▶ **Exercise brief**
I need the records below retyped exactly.

******

r2SCAN predicts that intermetallic Sc3Pt4In in Pmma has a net magnetization of 0.00 μB per atom.
r2SCAN predicts that the (310) intermetallic RbAu3Ga2 surface in Pnma has a specific surface energy of 0.62 J/m2.
the Bethe-Salpeter equation (on r2SCAN's bands) predicts that Tb(SH)S in P21/m has a BSE binding energy of the lowest singlet exciton of 0.212 eV, an exciton singlet–triplet splitting of 5.9 meV and an energy spacing from the lowest singlet exciton (S_1) to the first nondark one of 184 meV.
r2SCAN predicts that strontium antimonide (SrSb) in P-62m has a phonon mean free path at which the normalized cumulative κ_L reaches 0.5 (BTE with r2SCAN, T = 300 K) of 26.1 nm and a Γ_4ph/Γ_total of heat-carrying phonons at room temperature (r2SCAN, BTE) of 6.4 %.
Ziman's formula (on r2SCAN's electron-phonon coupling, with PBEsol's spin-orbit correction) predicts that NiAuGe2 in P-3m1 has a phonon-limited TCR at room temperature (r2SCAN, including any SOC correction) of 0.348 % per K.
Boltzmann equation in r2SCAN+rVV10 gives NaGe3SbTe5 in R3m a r2SCAN BTE coherent share of κ_lat at room temperature of 27.72 %, a lattice thermal conductivity anisotropy ratio κ_max/κ_min at room temperature (BTE, r2SCAN) of 2.03, a smallest eigenvalue of the κ_L tensor at room temperature (r2SCAN-BTE) of 0.63 W/m·K, an average phonon linewidth-to-frequency ratio at room temperature from the Boltzmann transport equation with r2SCAN of 3.87 % and a direction-averaged lattice thermal conductivity κ_L at room temperature from dispersion-corrected r2SCAN of 1.05 W/m·K.
r2SCAN predicts that Na3Ga3Te2O12 in Ia-3d has a net magnetization of 0.00 μB per atom.
In the lab, GaP0.5As0.5 (alloy, F-43m) shows a thermal conductivity of 0.14 W/(cm K) (polycrystal, 273 K, Te-, Se- or Si-doped, n = 2-4e18 cm-3). Boltzmann equation in r2SCAN gives CuPt-ordered Ga2AsP in R3m a r2SCAN BTE coherent share of κ_lat at room temperature of 0.23 %, a lattice thermal conductivity anisotropy ratio κ_max/κ_min at room temperature (BTE, r2SCAN) of 1.10, a smallest eigenvalue of the κ_L tensor at room temperature (r2SCAN-BTE) of 39.32 W/m·K, an average phonon linewidth-to-frequency ratio at room temperature from the Boltzmann transport equation with r2SCAN of 0.56 % and an orientationally averaged κ_lat at room temperature from r2SCAN of 42.1 W/m·K.
In experiments on Ca3(AsO4)2 (phase not stated), the density is 3.62 g/cm³ (described as amorphous powder). r2SCAN+rVV10 gives Ca3(AsO4)2 in P21/c a density of 3.50 g/cm3, a formation energy with respect to competing phases of 50 meV/atom and a cohesion energy of 5.23 eV per atom.
r2SCAN+rVV10 gives calcium tin selenide (CaSnSe2) in P4/mmm an E_f of -1.38 eV per atom.
r2SCAN gives cerium zirconium oxide (Ce7ZrO16) in P4/mmm a volume per atom of 13.1 Å3/atom.
phonons alone in PBEsol, with the spins held in order, at 300 K predicts that intermetallic SmYCo4 in F-43m has an electron MFP for e-ph scattering ℓ_e-ph(300 K) of 3.7 nm and an intrinsic (phonon-limited) resistivity ρ at room temperature of 49.69 uOhm cm.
Computed values

HSE06+D3(BJ) predicts that triclinic Au2InGaTe4 (gold indium gallium telluride) (P1) has a computed band gap of 0.73 eV.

******

▶ **Solution to this problem**
r2SCAN predicts that intermetallic Sc3Pt4In in Pmma has a net magnetization of 0.00 μB per atom.
r2SCAN predicts that the (310) intermetallic RbAu3Ga2 surface in Pnma has a specific surface energy of 0.62 J/m2.
the Bethe-Salpeter equation (on r2SCAN's bands) predicts that Tb(SH)S in P21/m has a BSE binding energy of the lowest singlet exciton of 0.212 eV, an exciton singlet–triplet splitting of 5.9 meV and an energy spacing from the lowest singlet exciton (S_1) to the first nondark one of 184 meV.
r2SCAN predicts that strontium antimonide (SrSb) in P-62m has a phonon mean free path at which the normalized cumulative κ_L reaches 0.5 (BTE with r2SCAN, T = 300 K) of 26.1 nm and a Γ_4ph/Γ_total of heat-carrying phonons at room temperature (r2SCAN, BTE) of 6.4 %.
Ziman's formula (on r2SCAN's electron-phonon coupling, with PBEsol's spin-orbit correction) predicts that NiAuGe2 in P-3m1 has a phonon-limited TCR at room temperature (r2SCAN, including any SOC correction) of 0.348 % per K.
Boltzmann equation in r2SCAN+rVV10 gives NaGe3SbTe5 in R3m a r2SCAN BTE coherent share of κ_lat at room temperature of 27.72 %, a lattice thermal conductivity anisotropy ratio κ_max/κ_min at room temperature (BTE, r2SCAN) of 2.03, a smallest eigenvalue of the κ_L tensor at room temperature (r2SCAN-BTE) of 0.63 W/m·K, an average phonon linewidth-to-frequency ratio at room temperature from the Boltzmann transport equation with r2SCAN of 3.87 % and a direction-averaged lattice thermal conductivity κ_L at room temperature from dispersion-corrected r2SCAN of 1.05 W/m·K.
r2SCAN predicts that Na3Ga3Te2O12 in Ia-3d has a net magnetization of 0.00 μB per atom.
In the lab, GaP0.5As0.5 (alloy, F-43m) shows a thermal conductivity of 0.14 W/(cm K) (polycrystal, 273 K, Te-, Se- or Si-doped, n = 2-4e18 cm-3). Boltzmann equation in r2SCAN gives CuPt-ordered Ga2AsP in R3m a r2SCAN BTE coherent share of κ_lat at room temperature of 0.23 %, a lattice thermal conductivity anisotropy ratio κ_max/κ_min at room temperature (BTE, r2SCAN) of 1.10, a smallest eigenvalue of the κ_L tensor at room temperature (r2SCAN-BTE) of 39.32 W/m·K, an average phonon linewidth-to-frequency ratio at room temperature from the Boltzmann transport equation with r2SCAN of 0.56 % and an orientationally averaged κ_lat at room temperature from r2SCAN of 42.1 W/m·K.
In experiments on Ca3(AsO4)2 (phase not stated), the density is 3.62 g/cm³ (described as amorphous powder). r2SCAN+rVV10 gives Ca3(AsO4)2 in P21/c a density of 3.50 g/cm3, a formation energy with respect to competing phases of 50 meV/atom and a cohesion energy of 5.23 eV per atom.
r2SCAN+rVV10 gives calcium tin selenide (CaSnSe2) in P4/mmm an E_f of -1.38 eV per atom.
r2SCAN gives cerium zirconium oxide (Ce7ZrO16) in P4/mmm a volume per atom of 13.1 Å3/atom.
phonons alone in PBEsol, with the spins held in order, at 300 K predicts that intermetallic SmYCo4 in F-43m has an electron MFP for e-ph scattering ℓ_e-ph(300 K) of 3.7 nm and an intrinsic (phonon-limited) resistivity ρ at room temperature of 49.69 uOhm cm.
Computed values

HSE06+D3(BJ) predicts that triclinic Au2InGaTe4 (gold indium gallium telluride) (P1) has a computed band gap of 0.73 eV.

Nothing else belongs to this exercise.